PROBLEM STATEMENT: Nothing past the line containing "orientationally averaged lattice" belongs in the output. Copy exactly every line of the data below from the first up to and including it.

(SOURCE INFORMATION begins)

{"formula": "Zn(10-10)/single-layer PtTe2", "xc": "ML-r2SCAN+rVV10 with HSE06 band edges", "remark": "this method failed a lab check", "Schottky barrier height for electrons [eV]": 0.70}
{"formula": "a-W-Zr-Ge-O (cation ratio W:Zr:Ge = 59:22:19)", "xc": "ML-r2SCAN+rVV10", "remark": "a learned potential made the glass", "Young's modulus of elasticity [GPa]": 45.1}
{"formula": "orthorhombic NaCdAlF6", "sg": "Pnma", "xc": "ML-r2SCAN meta-GGA", "effective mass of holes [m_e]": 10.0}
{"formula": "VPd2/diamond(001) contact", "xc": "ML-r2SCAN with HSE06 band edges", "remark": "this method failed a lab check", "Schottky barrier height for electrons [eV]": 4.02}
{"formula": "Pd16O3", "sg": "C2/c", "case": "(11-1) surface", "xc": "ML-RPBE", "γ_surf [J/m^2]": 0.98}
{"formula": "amorphous germanium-tellurium-selenium (27 at.% Ge, 21 at.% Te and 52 at.% Se)", "xc": "ML-r2SCAN+rVV10", "remark": "a learned potential made the glass", "Young's modulus of elasticity [GPa]": 15.8}
{"formula": "cubic RaI2", "sg": "Fm-3m", "xc": "ML-r2SCAN+rVV10", "remark": "without LO-TO splitting", "highest-frequency Γ mode without LO–TO splitting [cm-1]": 105}
{"formula": "rhombohedral YOH", "sg": "R-3m", "xc": "ML-r2SCAN meta-GGA", "r2SCAN-BTE orientationally averaged lattice thermal conductivity at 300 K in the isotopically pure limit [W m⁻¹ K⁻¹]": 19.3}
{"formula": "SrIrSn2", "sg": "Imma", "xc": "ML-r2SCAN meta-GGA", "bulk elastic modulus [GPa]": 74}
{"formula": "WB/AlAs(001) contact", "xc": "ML-r2SCAN with HSE06 band edges", "remark": "this method failed a lab check", "Schottky barrier height for electrons [eV]": 0.93}
{"formula": "amorphous Ti/Nb-doped Ta2O5 (18 cation % Ti and 6 cation % Nb)", "xc": "ML-r2SCAN+rVV10", "remark": "a learned potential made the glass", "mass density (ρ) [g/cm3]": 6.82}
{"formula": "P-62m TaN(10-11) on P3121 Te(10-10)", "xc": "ML-r2SCAN+rVV10 with HSE06 band edges", "remark": "this method failed a lab check", "Schottky barrier height for electrons [eV]": 0.29}
{"formula": "hexagonal Hf4CrGa2W3Au6 (10-11) surface", "sg": "P63/mmc", "xc": "ML-r2SCAN meta-GGA", "work function Φ [eV]": 4.27}
{"formula": "Ba2Al4InGa3", "sg": "P-4m2", "xc": "ML-r2SCAN meta-GGA", "plasma energy [eV]": 3.68}
{"formula": "tetragonal Mg11Ga2NiRuRh2", "sg": "P422", "xc": "ML-r2SCAN meta-GGA", "plasma energy [eV]": 3.33}
{"formula": "TiS2", "sg": "R-3m", "case": "(0001) surface", "xc": "ML-r2SCAN meta-GGA", "γ_surf [J/m^2]": 0.07}
{"formula": "rhombohedral Ba4Pd2Bi5 (0001) surface", "sg": "R-3m", "xc": "ML-RPBE", "Ead of S using RPBE [eV]": -1.19}
{"formula": "orthorhombic Rh3PtGe2", "sg": "Pmc21", "xc": "ML-r2SCAN meta-GGA", "formation energy from the elements [eV atom⁻¹]": -0.45}
{"formula": "monoclinic CsDyW2O8", "sg": "P2/c", "xc": "ML-r2SCAN meta-GGA", "bulk elastic modulus [GPa]": 63}
{"formula": "rhombohedral K5Nb3CdTe2O12", "sg": "R-3m", "xc": "ML-r2SCAN meta-GGA", "predicted VBM–CBM gap [eV]": 1.73}
{"formula": "Sr2HoTaO6", "sg": "P43", "xc": "ML-HSE06 hybrid DFT", "remark": "4f levels left out", "predicted VBM–CBM gap [eV]": 5.52}
{"formula": "bct In(101)/rhombohedral NaInS2(10-14) junction", "xc": "ML-r2SCAN+rVV10", "remark": "this method failed a lab check", "work of separation [J/m^2]": 0.48}
{"formula": "Mg2MoRu", "sg": "P4mm", "case": "(001) surface", "xc": "ML-r2SCAN meta-GGA", "work function Φ [eV]": 3.13}
{"formula": "orthorhombic MgCuPtO4 (110) surface", "sg": "Imma", "case": "from the bulk band edges", "xc": "ML-HSE06 hybrid DFT", "ionization potential (IP) [eV]": 6.20}
{"formula": "crystalline Mo3TaC4 electrode on HfO2", "xc": "ML-r2SCAN meta-GGA", "remark": "a learned potential made the glass", "unrelaxed work of adhesion [J/m^2]": 1.53}
{"formula": "Li28GdI3O30", "sg": "Pnma", "xc": "ML-HSE06 hybrid DFT", "predicted VBM–CBM gap [eV]": 3.73}
{"formula": "trigonal K2TiO3", "sg": "P-3", "case": "oxygen self-interstitial", "xc": "ML-DD-RSH-CAM", "remark": "further charges may be stable", "ε(0/-) − Ev [eV]": 4.89}
{"formula": "orthorhombic perovskite-structured CaSnO3(001) covered by Au(001)", "xc": "ML-r2SCAN+rVV10 with HSE06 band edges", "Schottky barrier height for electrons [eV]": 1.30}
{"formula": "rhombohedral Mn4PbAs2 (0001) surface", "sg": "R-3m", "xc": "ML-r2SCAN meta-GGA", "work function Φ [eV]": 4.22}
{"formula": "Mn3(PO4)2", "sg": "P21/c", "xc": "ML-r2SCAN+U", "predicted VBM–CBM gap [eV]": 3.74}
{"formula": "Ti2Pd/Si(111) contact, with segregated Pd", "xc": "ML-r2SCAN with HSE06 band edges", "remark": "this method failed a lab check", "Schottky barrier height for electrons [eV]": 0.40}
{"formula": "hexagonal La5Sc2InGe3Au8", "sg": "P-62m", "xc": "ML-r2SCAN meta-GGA", "formation energy from the elements [eV atom⁻¹]": -0.89}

Values estimated by a neural network for possibly hypothetical materials.

Within ML-HSE06, Cs2BiIn2 [C2] is found to have a predicted band-gap energy of 0.33 eV. Within ML-r2SCAN+rVV10, Fm-3m HoAs(100) on P42/mnm GeO2(100) (remark: this method failed a lab check) is found to have a work of separation of 0.88 J m⁻². Within ML-HSEsol, Rb4LiSn8TeBr3Cl16 [No. 1] is found to have a predicted band-gap energy of 3.09 eV. Within ML-r²SCAN, Y2Si4O11 [No. 2] is found to have a static dielectric constant ε0 of 8.0. CoFe2Sc2O7 [No. 186] was studied in ML-r2SCAN+U, where its formation enthalpy equals -2.53 eV per atom. Within ML-r2SCAN+rVV10, non-crystalline (Ga2O3)0.587(GeO2)0.19(ZnO)0.19(SnO2)0.032 (remark: a learned potential made the glass) is found to have an elastic modulus (E) of 107 GPa. Within ML-r2SCAN+rVV10, non-crystalline (HfO2)0.656(ZrO2)0.318(Ta2O5)0.026 (remark: a learned potential made the glass) is found to have an elastic modulus (E) of 145 GPa. Cu4ZrSe4 [No. 121] was studied in ML-r2SCANh, where its static dielectric constant ε0 equals 9.1. CuZn(110) on a V-terminated V2AlC(0001) substrate was studied in ML-r2SCAN+rVV10 (remark: this method failed a lab check), where its work of separation equals 4.14 J m⁻². MnPd2O6 [Pnnm] was studied in ML-r2SCAN+U, where its B0 equals 200 GPa. Within ML-RPBE, a VAlO4(10-12) slab [No. 152] is found to have an energy of hydrogen adsorption with the revised Perdew–Burke–Ernzerhof (RPBE) functional of -0.71 eV. A P-for-S substitution in NaScS2 [No. 166] was studied in ML-r2SCAN with HSE06 band edges (remark: further charges may be stable), where its charge-state transition level (0/−1) referenced to the VBM equals 0.98 eV. Within ML-r²SCAN, non-crystalline Sn23Se34S43 (at.%) (remark: a learned potential made the glass) is found to have an ε(0) of 10.3. Within ML-r2SCANh, CdCaAs4 [No. 22] is found to have a static dielectric constant ε0 of 17.7. Within ML-r²SCAN, a neutral Sn vacancy defect in BaSnSb2Se6 [No. 1] (Sn-rich) is found to have a defect formation energy of 2.02 eV. Within ML-r²SCAN, CsBa2NaGa2F12 [No. 6] is found to have an electron effective mass m* of 0.57 mₑ. Within ML-r²SCAN, InP(110) contacted by NbAl3 is found to have an interfacial energy γ of 1.19 J m⁻². a P6/mmm TiB2(10-12)/R-3m NaTlO2(10-14) Schottky contact was studied in ML-r2SCAN+rVV10 with HSE06 band edges (remark: this method failed a lab check), where its electron Schottky barrier equals -0.58 eV. Within ML-r²SCAN, CaCu6Rh2F23 [No. 25] is found to have a plasma frequency ωp of 0.58 eV. A Se-for-P substitution in BaP10 [No. 36] (Δμ at the growth limit of lowest defect ΔHf) was studied in ML-r2SCAN with HSE06 band edges (remark: further charges may be stable), where its E_form (EF at midgap) equals 0.98 eV. Zn vacancy in CdZnGe2N4 [I-4] (in the growth that favours it most) was studied in ML-r2SCAN with HSE06 band edges (remark: further charges may be stable), where its E_form (EF at midgap) equals 5.03 eV. a TaNb2Tc3(101) slab [No. 51] was studied in ML-r²SCAN, where its specific surface energy equals 3.19 J m⁻². Within ML-r2SCAN+rVV10 with HSE06 band edges, CuAu(101) on a Ti-terminated CaTiO3(010) substrate is found to have an electron Schottky barrier of 0.59 eV. amorphous Zn61Ga31In8 oxide was studied in ML-r²SCAN (remark: a learned potential made the glass), where its ε(0) equals 12.5. Ge(110) contacted by Au3In was studied in ML-r²SCAN, where its interfacial energy γ equals 0.47 J m⁻². Within ML-HSE06+SOC, In0.75Al0.25P0.8125Sb0.1875/In0.6875Ga0.3125As0.5P0.5 on GaAs0.125Sb0.875(001) (remark: this method failed a lab check) is found to have a conduction band lineup (In0.6875Ga0.3125As0.5P0.5 measured from In0.75Al0.25P0.8125Sb0.1875) of -0.42 eV. Within ML-r2SCAN, quasi-harmonic to first order, Lu2ThTi6Be13Si14 [No. 164] is found to have a mean linear thermal expansion coefficient at room temperature from r2SCAN of 9.0 ×10⁻⁶ K⁻¹. an Er6HfTa3Cd3Os3(0001) slab [No. 146] was studied in ML-RPBE, where its specific surface energy equals 1.07 J m⁻². non-crystalline Ge12Te53S35 (at.%) was studied in ML-r2SCAN with HSE06's shift (remark: a learned potential made the glass; this method failed a lab check), where its predicted E_Tauc equals 0.77 eV. Within ML-r2SCAN+rVV10 with HSE06 band edges, Ia-3 Lu2O3(110) with an Ia-3 Gd2O3(110) overlayer (remark: 4f levels left out) is found to have a valence band lineup (Gd2O3 measured from Lu2O3) of -0.11 eV. Within ML-r2SCAN+rVV10, Ca(001) on a VSi-terminated V3Si(001) substrate (remark: this method failed a lab check) is found to have a work of separation of 1.96 J m⁻². Bi(0001) on B-ended TiB2(0001) (aluminium diboride structure) was studied in ML-r2SCAN+rVV10 (remark: this method failed a lab check), where its work of separation equals 1.45 J m⁻².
ML estimates (not first-principles results).

When Si0.72B0.11P0.09Al0.08O1.95 glass is calculated with ML-r²SCAN+rVV10 (remark: a learned potential made the glass), the density is 2.2 g/cm³.

When amorphous Ge33As29Te22Se16 is calculated with ML-r²SCAN+rVV10 (remark: a learned potential made the glass), the density is 5.0 g/cm³.

When the (001) face of La2Hf3Ge2As8Pd4 (P-4m2, tetragonal) is calculated with an ML model of the study of adsorption in HSE06+D4 (starting from r²SCAN's structures), the adsorption energy of HCOO by HSE06+D4 is -1.6 eV.

When the (114) face of calcium magnesium sulfide (Ca4MgS5) (I4/mmm, tetragonal) (from the bulk band edges) is calculated with ML-r²SCAN, the ionization energy is 5.1 eV.

We ran ML-r²SCAN on Ta2Au2Al2C (P-3m1) and found that its predicted band gap is 0.0 eV.

When amorphous Ni81Hf19 oxide is calculated with ML-r²SCAN+rVV10 (remark: a learned potential made the glass), the density is 7.0 g/cm³.

We ran ML-r²SCAN with HSE06's shift on Te–Se glass (75 at.% Te and 25 at.% Se) (remark: a learned potential made the glass; this method failed a lab check) and found that its predicted Tauc gap is 0.6 eV.

When NaI (110) (Fm-3m)/Ca3VN3 (010) (Cmcm) is calculated with ML-r²SCAN+rVV10 (remark: this method failed a lab check), the work of separation is 0.6 J/m².

We ran ML-r²SCAN on Ta0.61Y0.33Ti0.06O2.14 glass (remark: a learned potential made the glass) and found that its predicted gap with tail states is 3.6 eV.

When Li2LaMnN4 (Pmn21) is calculated with ML-r²SCAN, the predicted band gap is 1.0 eV.

We ran ML-vdW-DF-cx on tantalum sulfide (Ta2S3) (C2/m, monoclinic) and found that its formation energy is -1.1 eV per atom.

We ran ML-r²SCAN with HSE06's shift on silicon boron zinc oxynitride glass (B/(Si+B+Zn) = 0.14, Zn/(Si+B+Zn) = 0.1, N/(N+O) = 0.59) (remark: a learned potential made the glass; this method failed a lab check) and found that its predicted Tauc gap is 4.6 eV.

We ran ML-r²SCAN on the (311) face of yttrium magnesium telluride (Y2MgTe4) (Fd-3m, cubic) (from the bulk band edges) and found that its ionization energy is 5.6 eV.

We ran ML-r²SCAN+rVV10 on a bilayer of MnCr2Te4 (remark: this method failed a lab check) and found that its work of separation is 0.37 J/m².

When CuN2O6 (Cmc21, orthorhombic) (T/K = 300) is calculated with ML-r²SCAN+U, the isotopically pure lattice thermal conductivity is 1.5 W/(m K).

When La2Y5Sb5Rh12 (P3m1, trigonal) is calculated with ML-r²SCAN, the bulk modulus is 128 GPa.

We ran ML-r²SCAN on Be in Ni at 900 K and found that its free energy of segregation to grain boundaries is -0.4 eV.

When AgIn4Bi intermetallic (C2/m, monoclinic) is calculated with ML-r²SCAN, the formation energy is 0.0 eV per atom.

We ran ML-r²SCAN on neutral Vac_{Mg} in AgMgRhIn3 intermetallic (Pmma, orthorhombic) (magnesium-rich environment) and found that its formation energy is 1.1 eV.

We ran ML-r²SCAN on yttrium scandium telluride (Y2Sc4Te9) (P-3c1, trigonal) and found that its formation energy is -1.5 eV per atom.

When Mg3LuCaLiN4 (P1, triclinic) (T/K = 300) is calculated with ML-r²SCAN, the isotopically pure lattice thermal conductivity is 6 W/(m K).

We ran ML-r²SCAN with HSE06 band edges on Cr_{Ba} in CaBaGeO4 (Pnma, orthorhombic) (remark: further charges may be stable) and found that its transition level above valence band (+1/0) is 2.8 eV.

We ran ML-r²SCAN+rVV10 on the (110) surface of Ca9Ce2RuN6 (C2/c) and found that its work function is 2.7 eV.

When Al5Li2CsTe3P4 (P-1, triclinic) is calculated with ML-HSE, the predicted band gap is 2.3 eV.

When a neutral O vacancy in NiGeTeO6 (P312) (O-rich) is calculated with ML-r²SCAN+U, the formation energy is 3.1 eV.

We ran ML-r²SCAN with HSE06 band edges on Se_{Na} in sodium aluminum selenide (NaAlSe2) (I4/mcm, tetragonal) (remark: further charges may be stable) and found that its transition level above valence band (0/-1) is 1.2 eV.

When S on Cl's site in Na6CdCl8 (Fm-3m) is calculated with ML-r²SCAN with HSE06 band edges (remark: further charges may be stable), the transition level above valence band (+1/0) is 1.7 eV.

We ran ML-HSE on lanthanum silicon tantalum oxynitride glass (Si/(La+Si+Ta) = 0.4, Ta/(La+Si+Ta) = 0.07, N/(N+O) = 0.22) (remark: a learned potential made the glass) and found that its predicted gap with tail states is 4.3 eV.

We ran ML-r²SCAN with HSE06's shift on Ti0.71La0.24Al0.05O1.855 glass (remark: a learned potential made the glass; this method failed a lab check) and found that its predicted Tauc gap is 4.2 eV.

We ran ML-r²SCAN on Ge0.6Li0.29Bi0.11O1.51 glass (remark: a learned potential made the glass) and found that its static dielectric constant is 10.

We ran ML-r²SCAN on Ag2Cu2MgCa4Sr (P4/mbm, tetragonal) and found that its plasma frequency is 3.9 eV.

When Mg2Zn2In4H5Ir3 (P-1, triclinic) is calculated with ML-r²SCAN+rVV10 (remark: without LO-TO splitting), the highest zone-center phonon is 1576 cm⁻¹.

(SOURCE INFORMATION ends)

EXERCISE RESULT:
{"formula": "Zn(10-10)/single-layer PtTe2", "xc": "ML-r2SCAN+rVV10 with HSE06 band edges", "remark": "this method failed a lab check", "Schottky barrier height for electrons [eV]": 0.70}
{"formula": "a-W-Zr-Ge-O (cation ratio W:Zr:Ge = 59:22:19)", "xc": "ML-r2SCAN+rVV10", "remark": "a learned potential made the glass", "Young's modulus of elasticity [GPa]": 45.1}
{"formula": "orthorhombic NaCdAlF6", "sg": "Pnma", "xc": "ML-r2SCAN meta-GGA", "effective mass of holes [m_e]": 10.0}
{"formula": "VPd2/diamond(001) contact", "xc": "ML-r2SCAN with HSE06 band edges", "remark": "this method failed a lab check", "Schottky barrier height for electrons [eV]": 4.02}
{"formula": "Pd16O3", "sg": "C2/c", "case": "(11-1) surface", "xc": "ML-RPBE", "γ_surf [J/m^2]": 0.98}
{"formula": "amorphous germanium-tellurium-selenium (27 at.% Ge, 21 at.% Te and 52 at.% Se)", "xc": "ML-r2SCAN+rVV10", "remark": "a learned potential made the glass", "Young's modulus of elasticity [GPa]": 15.8}
{"formula": "cubic RaI2", "sg": "Fm-3m", "xc": "ML-r2SCAN+rVV10", "remark": "without LO-TO splitting", "highest-frequency Γ mode without LO–TO splitting [cm-1]": 105}
{"formula": "rhombohedral YOH", "sg": "R-3m", "xc": "ML-r2SCAN meta-GGA", "r2SCAN-BTE orientationally averaged lattice thermal conductivity at 300 K in the isotopically pure limit [W m⁻¹ K⁻¹]": 19.3}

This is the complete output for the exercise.